Try it: The line containing "With PBEsol ΔSCF" marks the start. Return it and every later line of the listing below exactly, ending with the last one.
Start of Provided records
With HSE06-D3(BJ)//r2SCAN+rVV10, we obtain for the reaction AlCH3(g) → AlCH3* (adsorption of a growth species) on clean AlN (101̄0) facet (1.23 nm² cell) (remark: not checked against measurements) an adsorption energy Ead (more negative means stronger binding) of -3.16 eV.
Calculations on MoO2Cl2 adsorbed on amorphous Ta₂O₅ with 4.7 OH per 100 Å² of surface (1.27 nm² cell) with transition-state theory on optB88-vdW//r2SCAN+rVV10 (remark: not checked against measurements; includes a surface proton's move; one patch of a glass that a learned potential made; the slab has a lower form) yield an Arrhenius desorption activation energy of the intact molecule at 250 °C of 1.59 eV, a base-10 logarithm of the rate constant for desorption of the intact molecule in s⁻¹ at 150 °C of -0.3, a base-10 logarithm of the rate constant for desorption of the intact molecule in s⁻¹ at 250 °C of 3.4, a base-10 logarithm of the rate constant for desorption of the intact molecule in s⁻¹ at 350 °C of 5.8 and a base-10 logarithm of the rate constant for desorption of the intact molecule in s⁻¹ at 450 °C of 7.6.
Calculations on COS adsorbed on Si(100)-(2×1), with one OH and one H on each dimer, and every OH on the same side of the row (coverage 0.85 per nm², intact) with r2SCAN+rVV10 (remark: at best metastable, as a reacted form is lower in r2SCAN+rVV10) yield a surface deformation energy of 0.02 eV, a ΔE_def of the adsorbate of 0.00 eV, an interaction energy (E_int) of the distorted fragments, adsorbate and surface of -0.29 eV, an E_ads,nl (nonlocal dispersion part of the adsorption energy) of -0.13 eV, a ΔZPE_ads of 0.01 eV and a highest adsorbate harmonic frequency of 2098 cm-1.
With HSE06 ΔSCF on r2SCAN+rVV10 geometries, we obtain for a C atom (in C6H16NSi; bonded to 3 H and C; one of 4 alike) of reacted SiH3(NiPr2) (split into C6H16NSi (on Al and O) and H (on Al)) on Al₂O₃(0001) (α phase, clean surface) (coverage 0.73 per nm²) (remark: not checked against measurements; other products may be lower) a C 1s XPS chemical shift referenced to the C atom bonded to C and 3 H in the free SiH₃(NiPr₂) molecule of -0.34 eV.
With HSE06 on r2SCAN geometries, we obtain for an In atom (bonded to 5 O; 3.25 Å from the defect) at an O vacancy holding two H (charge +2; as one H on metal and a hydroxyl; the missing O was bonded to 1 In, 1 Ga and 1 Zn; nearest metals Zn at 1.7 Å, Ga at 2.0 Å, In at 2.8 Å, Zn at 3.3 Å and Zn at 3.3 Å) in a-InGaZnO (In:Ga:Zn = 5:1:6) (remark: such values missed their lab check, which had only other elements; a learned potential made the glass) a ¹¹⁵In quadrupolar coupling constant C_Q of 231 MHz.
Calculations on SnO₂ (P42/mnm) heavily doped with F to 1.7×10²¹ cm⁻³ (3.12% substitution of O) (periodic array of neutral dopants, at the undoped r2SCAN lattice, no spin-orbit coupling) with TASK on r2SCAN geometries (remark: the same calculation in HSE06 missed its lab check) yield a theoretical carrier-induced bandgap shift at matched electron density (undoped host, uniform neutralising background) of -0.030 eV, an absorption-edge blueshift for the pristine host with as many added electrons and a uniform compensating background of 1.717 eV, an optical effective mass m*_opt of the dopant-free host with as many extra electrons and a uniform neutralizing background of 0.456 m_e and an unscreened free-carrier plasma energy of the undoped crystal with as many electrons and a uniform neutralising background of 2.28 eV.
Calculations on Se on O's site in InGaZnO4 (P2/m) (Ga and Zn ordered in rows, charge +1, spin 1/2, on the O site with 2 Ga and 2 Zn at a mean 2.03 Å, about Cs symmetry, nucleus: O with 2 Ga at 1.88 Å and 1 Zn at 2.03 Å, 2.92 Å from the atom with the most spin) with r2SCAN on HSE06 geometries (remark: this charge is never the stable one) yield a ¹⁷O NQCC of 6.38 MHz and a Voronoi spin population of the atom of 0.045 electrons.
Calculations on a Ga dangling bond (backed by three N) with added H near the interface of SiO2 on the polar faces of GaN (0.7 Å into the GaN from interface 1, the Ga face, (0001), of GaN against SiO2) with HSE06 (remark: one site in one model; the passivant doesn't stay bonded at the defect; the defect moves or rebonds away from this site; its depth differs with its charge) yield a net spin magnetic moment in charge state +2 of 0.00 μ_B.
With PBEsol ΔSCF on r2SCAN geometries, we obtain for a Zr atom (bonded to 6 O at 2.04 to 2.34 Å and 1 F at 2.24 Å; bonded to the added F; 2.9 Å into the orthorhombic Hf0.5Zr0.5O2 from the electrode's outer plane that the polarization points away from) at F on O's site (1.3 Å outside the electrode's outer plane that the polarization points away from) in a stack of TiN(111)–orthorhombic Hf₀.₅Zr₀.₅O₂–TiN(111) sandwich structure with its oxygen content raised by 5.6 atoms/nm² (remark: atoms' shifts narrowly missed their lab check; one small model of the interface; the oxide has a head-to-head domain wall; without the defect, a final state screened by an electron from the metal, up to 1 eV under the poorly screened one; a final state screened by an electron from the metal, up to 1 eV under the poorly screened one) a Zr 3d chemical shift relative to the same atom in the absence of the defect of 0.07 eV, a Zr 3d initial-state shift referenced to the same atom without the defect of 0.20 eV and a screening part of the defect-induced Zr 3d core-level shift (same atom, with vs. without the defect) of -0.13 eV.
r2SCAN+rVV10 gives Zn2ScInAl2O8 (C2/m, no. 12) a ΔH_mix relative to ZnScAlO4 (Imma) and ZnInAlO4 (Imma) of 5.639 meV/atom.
End of Provided records
Result of this exercise:
With PBEsol ΔSCF on r2SCAN geometries, we obtain for a Zr atom (bonded to 6 O at 2.04 to 2.34 Å and 1 F at 2.24 Å; bonded to the added F; 2.9 Å into the orthorhombic Hf0.5Zr0.5O2 from the electrode's outer plane that the polarization points away from) at F on O's site (1.3 Å outside the electrode's outer plane that the polarization points away from) in a stack of TiN(111)–orthorhombic Hf₀.₅Zr₀.₅O₂–TiN(111) sandwich structure with its oxygen content raised by 5.6 atoms/nm² (remark: atoms' shifts narrowly missed their lab check; one small model of the interface; the oxide has a head-to-head domain wall; without the defect, a final state screened by an electron from the metal, up to 1 eV under the poorly screened one; a final state screened by an electron from the metal, up to 1 eV under the poorly screened one) a Zr 3d chemical shift relative to the same atom in the absence of the defect of 0.07 eV, a Zr 3d initial-state shift referenced to the same atom without the defect of 0.20 eV and a screening part of the defect-induced Zr 3d core-level shift (same atom, with vs. without the defect) of -0.13 eV.
r2SCAN+rVV10 gives Zn2ScInAl2O8 (C2/m, no. 12) a ΔH_mix relative to ZnScAlO4 (Imma) and ZnInAlO4 (Imma) of 5.639 meV/atom.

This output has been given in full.